Problem to solve:
Below is some data. Retype exactly the lines starting at the one with "The short answer" and ending at the one with "In the case".

-------- Supplied records --------

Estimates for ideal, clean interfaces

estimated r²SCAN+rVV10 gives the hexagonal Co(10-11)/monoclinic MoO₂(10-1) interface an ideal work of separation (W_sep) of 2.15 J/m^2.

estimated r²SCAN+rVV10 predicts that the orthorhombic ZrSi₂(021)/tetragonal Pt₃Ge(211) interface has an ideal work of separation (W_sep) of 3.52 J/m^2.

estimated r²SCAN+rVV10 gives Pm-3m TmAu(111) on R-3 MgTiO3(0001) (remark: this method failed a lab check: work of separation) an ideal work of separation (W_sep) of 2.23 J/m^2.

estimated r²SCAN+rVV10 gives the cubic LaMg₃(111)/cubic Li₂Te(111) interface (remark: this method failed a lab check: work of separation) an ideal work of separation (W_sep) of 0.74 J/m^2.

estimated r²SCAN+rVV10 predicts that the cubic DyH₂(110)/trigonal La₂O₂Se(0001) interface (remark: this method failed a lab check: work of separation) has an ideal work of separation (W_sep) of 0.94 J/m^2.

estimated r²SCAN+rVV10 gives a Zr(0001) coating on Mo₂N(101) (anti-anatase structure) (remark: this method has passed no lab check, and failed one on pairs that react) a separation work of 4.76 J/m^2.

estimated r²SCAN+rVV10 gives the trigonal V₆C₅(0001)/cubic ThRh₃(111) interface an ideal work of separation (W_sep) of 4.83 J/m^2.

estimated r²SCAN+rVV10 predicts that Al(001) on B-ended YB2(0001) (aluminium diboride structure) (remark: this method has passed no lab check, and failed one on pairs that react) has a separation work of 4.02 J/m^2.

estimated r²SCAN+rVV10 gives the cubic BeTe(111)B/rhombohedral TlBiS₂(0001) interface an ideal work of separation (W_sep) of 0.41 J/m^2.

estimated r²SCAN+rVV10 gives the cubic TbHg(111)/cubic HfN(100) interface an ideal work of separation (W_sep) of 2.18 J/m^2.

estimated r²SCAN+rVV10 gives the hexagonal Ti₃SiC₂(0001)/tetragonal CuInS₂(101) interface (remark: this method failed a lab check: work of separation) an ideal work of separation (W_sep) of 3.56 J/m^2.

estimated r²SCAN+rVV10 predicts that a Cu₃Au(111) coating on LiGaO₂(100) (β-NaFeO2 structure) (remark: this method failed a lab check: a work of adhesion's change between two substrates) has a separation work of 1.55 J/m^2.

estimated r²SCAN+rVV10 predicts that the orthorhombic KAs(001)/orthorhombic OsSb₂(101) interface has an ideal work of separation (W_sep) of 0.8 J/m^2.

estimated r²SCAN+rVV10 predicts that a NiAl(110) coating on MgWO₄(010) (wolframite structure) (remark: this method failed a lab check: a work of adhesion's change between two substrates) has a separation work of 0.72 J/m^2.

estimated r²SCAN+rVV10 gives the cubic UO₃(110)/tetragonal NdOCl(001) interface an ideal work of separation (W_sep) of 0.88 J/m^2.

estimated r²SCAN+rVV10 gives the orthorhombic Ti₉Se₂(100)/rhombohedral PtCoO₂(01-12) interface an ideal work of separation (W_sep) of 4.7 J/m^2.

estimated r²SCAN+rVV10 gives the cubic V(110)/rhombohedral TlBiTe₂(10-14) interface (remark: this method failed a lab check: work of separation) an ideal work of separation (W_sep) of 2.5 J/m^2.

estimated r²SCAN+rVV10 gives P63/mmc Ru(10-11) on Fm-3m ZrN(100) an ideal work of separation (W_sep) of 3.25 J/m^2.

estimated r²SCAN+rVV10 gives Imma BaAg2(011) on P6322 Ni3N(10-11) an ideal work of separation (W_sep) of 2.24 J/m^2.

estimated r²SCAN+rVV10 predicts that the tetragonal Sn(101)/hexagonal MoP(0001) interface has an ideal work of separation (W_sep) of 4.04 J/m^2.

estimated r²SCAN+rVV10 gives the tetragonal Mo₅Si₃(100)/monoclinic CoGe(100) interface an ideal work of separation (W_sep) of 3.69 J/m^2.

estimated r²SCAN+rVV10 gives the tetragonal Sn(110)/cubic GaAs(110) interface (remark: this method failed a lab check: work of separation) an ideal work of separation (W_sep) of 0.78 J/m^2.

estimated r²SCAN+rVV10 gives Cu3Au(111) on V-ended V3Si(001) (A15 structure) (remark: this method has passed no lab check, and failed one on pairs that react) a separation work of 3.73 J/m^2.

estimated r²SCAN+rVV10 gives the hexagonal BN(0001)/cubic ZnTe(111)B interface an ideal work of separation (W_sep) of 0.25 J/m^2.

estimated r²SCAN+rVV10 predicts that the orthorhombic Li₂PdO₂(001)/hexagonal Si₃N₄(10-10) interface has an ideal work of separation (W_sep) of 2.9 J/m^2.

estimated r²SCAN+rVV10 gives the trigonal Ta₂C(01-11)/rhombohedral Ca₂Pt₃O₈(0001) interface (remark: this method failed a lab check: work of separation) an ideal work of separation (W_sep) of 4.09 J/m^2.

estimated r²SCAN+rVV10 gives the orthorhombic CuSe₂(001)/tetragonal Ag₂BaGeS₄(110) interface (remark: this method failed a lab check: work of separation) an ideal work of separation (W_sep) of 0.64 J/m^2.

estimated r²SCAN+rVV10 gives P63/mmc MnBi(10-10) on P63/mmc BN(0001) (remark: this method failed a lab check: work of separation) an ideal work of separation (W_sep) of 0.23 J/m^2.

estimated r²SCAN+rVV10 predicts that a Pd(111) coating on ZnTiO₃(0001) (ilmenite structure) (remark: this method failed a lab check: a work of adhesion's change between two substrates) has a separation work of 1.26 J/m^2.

--------
-------- Supplied records --------

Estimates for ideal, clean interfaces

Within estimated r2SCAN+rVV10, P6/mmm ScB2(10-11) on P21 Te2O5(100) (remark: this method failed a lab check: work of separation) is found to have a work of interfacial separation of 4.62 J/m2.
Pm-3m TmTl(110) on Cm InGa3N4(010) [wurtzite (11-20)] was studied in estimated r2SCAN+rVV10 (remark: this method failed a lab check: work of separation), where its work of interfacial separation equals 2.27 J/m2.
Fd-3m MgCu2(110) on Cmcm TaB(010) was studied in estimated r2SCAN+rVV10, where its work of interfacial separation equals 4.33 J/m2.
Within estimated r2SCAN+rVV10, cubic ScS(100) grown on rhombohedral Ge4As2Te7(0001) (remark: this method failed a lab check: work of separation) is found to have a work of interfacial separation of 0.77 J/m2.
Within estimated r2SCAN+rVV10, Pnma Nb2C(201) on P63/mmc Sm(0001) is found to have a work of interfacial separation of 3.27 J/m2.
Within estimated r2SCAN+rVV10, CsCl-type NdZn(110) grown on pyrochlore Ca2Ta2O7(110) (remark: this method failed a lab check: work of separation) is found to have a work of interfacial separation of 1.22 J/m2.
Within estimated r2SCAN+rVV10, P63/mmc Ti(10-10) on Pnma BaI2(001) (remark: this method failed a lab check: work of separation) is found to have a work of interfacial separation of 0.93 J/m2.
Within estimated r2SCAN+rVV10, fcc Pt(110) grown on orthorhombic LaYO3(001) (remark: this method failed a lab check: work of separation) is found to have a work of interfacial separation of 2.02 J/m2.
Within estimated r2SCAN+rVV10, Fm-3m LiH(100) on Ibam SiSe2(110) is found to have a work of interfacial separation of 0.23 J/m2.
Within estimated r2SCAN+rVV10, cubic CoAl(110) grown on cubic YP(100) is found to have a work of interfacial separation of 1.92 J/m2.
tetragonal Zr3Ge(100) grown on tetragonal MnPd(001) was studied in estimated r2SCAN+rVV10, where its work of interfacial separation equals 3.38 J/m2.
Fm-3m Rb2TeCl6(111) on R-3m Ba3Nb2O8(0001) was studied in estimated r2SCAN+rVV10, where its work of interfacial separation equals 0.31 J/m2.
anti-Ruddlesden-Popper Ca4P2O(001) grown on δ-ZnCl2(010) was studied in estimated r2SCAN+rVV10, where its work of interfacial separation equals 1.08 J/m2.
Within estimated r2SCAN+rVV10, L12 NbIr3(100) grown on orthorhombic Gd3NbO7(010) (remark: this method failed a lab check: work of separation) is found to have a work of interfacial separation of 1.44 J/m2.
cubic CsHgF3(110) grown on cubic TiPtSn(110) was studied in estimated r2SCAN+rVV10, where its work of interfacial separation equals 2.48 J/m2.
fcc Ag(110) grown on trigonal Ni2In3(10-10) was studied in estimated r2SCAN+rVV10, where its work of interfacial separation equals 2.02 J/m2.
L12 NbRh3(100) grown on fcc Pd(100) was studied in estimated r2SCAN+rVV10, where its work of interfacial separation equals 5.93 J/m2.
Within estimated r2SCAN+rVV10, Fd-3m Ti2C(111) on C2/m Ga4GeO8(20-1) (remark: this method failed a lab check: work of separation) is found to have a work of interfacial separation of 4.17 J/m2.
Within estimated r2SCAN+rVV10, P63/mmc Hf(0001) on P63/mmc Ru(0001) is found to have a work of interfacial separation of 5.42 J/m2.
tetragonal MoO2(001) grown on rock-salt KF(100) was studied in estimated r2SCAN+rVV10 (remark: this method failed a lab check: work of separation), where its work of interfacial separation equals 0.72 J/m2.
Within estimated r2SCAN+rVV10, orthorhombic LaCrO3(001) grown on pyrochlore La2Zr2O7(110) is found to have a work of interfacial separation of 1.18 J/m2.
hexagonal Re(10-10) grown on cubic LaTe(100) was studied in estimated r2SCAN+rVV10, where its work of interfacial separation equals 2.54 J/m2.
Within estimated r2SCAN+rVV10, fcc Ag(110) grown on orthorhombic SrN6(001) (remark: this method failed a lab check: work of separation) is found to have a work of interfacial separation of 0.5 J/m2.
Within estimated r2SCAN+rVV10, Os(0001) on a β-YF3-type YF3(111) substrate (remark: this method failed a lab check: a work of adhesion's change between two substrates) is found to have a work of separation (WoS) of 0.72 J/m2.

--------
-------- Supplied records --------

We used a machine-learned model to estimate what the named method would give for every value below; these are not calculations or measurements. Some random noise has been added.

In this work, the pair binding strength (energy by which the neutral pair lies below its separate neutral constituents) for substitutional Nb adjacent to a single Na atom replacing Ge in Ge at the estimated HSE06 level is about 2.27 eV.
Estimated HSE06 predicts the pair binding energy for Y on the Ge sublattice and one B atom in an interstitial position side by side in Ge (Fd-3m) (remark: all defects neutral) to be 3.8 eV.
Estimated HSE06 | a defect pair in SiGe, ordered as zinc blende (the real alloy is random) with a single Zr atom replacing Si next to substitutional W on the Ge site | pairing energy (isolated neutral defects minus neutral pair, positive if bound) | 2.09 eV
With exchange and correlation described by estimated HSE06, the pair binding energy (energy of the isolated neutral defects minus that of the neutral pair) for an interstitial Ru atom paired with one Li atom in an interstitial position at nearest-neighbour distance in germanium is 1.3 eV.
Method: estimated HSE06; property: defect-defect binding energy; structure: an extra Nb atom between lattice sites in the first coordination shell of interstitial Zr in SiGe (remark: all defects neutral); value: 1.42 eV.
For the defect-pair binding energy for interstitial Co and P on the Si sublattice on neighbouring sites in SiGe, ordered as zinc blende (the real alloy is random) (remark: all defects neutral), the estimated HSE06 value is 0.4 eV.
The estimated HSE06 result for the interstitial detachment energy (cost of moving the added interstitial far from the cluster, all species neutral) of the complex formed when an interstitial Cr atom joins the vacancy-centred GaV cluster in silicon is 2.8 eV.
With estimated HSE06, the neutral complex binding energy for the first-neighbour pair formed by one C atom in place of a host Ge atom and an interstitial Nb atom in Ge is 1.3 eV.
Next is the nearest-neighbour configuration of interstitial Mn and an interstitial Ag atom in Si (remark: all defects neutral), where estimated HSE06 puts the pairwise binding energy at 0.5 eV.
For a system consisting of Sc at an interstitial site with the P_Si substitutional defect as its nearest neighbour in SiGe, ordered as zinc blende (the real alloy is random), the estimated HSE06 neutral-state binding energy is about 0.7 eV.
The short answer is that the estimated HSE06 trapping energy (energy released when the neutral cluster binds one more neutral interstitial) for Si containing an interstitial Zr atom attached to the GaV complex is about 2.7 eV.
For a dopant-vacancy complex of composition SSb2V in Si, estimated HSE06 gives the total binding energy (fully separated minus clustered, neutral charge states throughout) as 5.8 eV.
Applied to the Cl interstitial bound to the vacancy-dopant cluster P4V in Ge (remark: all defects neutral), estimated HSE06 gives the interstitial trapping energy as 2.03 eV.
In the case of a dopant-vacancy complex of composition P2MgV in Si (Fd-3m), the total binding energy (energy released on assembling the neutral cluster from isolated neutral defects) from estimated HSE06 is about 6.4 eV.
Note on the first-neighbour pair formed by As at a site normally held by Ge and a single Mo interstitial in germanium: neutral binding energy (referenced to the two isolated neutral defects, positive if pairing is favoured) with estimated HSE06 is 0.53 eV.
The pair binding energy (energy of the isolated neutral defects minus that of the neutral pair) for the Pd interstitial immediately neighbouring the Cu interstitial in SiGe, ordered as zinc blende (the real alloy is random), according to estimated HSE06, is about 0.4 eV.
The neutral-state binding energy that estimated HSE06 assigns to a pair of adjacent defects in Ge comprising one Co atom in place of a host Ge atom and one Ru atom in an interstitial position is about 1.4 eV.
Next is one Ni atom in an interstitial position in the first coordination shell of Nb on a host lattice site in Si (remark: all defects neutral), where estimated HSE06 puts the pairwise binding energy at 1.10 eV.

--------

Exercise output:
The short answer is that the estimated HSE06 trapping energy (energy released when the neutral cluster binds one more neutral interstitial) for Si containing an interstitial Zr atom attached to the GaV complex is about 2.7 eV.
For a dopant-vacancy complex of composition SSb2V in Si, estimated HSE06 gives the total binding energy (fully separated minus clustered, neutral charge states throughout) as 5.8 eV.
Applied to the Cl interstitial bound to the vacancy-dopant cluster P4V in Ge (remark: all defects neutral), estimated HSE06 gives the interstitial trapping energy as 2.03 eV.
In the case of a dopant-vacancy complex of composition P2MgV in Si (Fd-3m), the total binding energy (energy released on assembling the neutral cluster from isolated neutral defects) from estimated HSE06 is about 6.4 eV.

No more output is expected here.